Taking the entries below from the top, restate each line exactly and end with the line containing "0.470 states/eV per atom".

Stored data
# # # # #
Computed values

compound & symmetry & functional & band gap E$_g$ including spin-orbit coupling (r2SCAN) [eV] \\
\hline
monoclinic Sr$_3$BiGaO$_6$ & No. 14 & r2SCAN + spin-orbit coupling & 2.30 \\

Simulation summary

compound	space group	system	theory	result
BaCaIn₂N₂	Imma	-	r2SCAN	N(E) within ~0.4 eV of EF 0.175 states/eV per atom
HfTiNb₂Se₈	C2/m	-	r2SCAN	N(E) within ~0.4 eV of EF 0.470 states/eV per atom
CaBe	Pmma	-	PBEsol	N(E) within ~0.4 eV of EF 0.763 states/eV per atom; highest phonon frequency at q = 0 for the cell used in the calculation 611.5 cm-1
Sr2Au3Ga	Pmm2	-	HSE06	N(E) within ~0.4 eV of EF 0.455 states/eV per atom
PtAu	P4/mmm	3:3 superlattice	HSE06	N(E) within ~0.4 eV of EF 0.650 states/eV per atom
PtAu2	P-3m1	-	HSE12	N(E) within ~0.4 eV of EF 0.297 states/eV per atom
InGeGaTe₃	C2	-	LDA	N(E) within ~0.4 eV of EF 0.387 states/eV per atom
Pd4Ag	C2/m	-	BLYP	N(E) within ~0.4 eV of EF 1.450 states/eV per atom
# # # # #
--- SOLVED EXERCISE ---
Computed values

compound & symmetry & functional & band gap E$_g$ including spin-orbit coupling (r2SCAN) [eV] \\
\hline
monoclinic Sr$_3$BiGaO$_6$ & No. 14 & r2SCAN + spin-orbit coupling & 2.30 \\

Simulation summary

compound	space group	system	theory	result
BaCaIn₂N₂	Imma	-	r2SCAN	N(E) within ~0.4 eV of EF 0.175 states/eV per atom
HfTiNb₂Se₈	C2/m	-	r2SCAN	N(E) within ~0.4 eV of EF 0.470 states/eV per atom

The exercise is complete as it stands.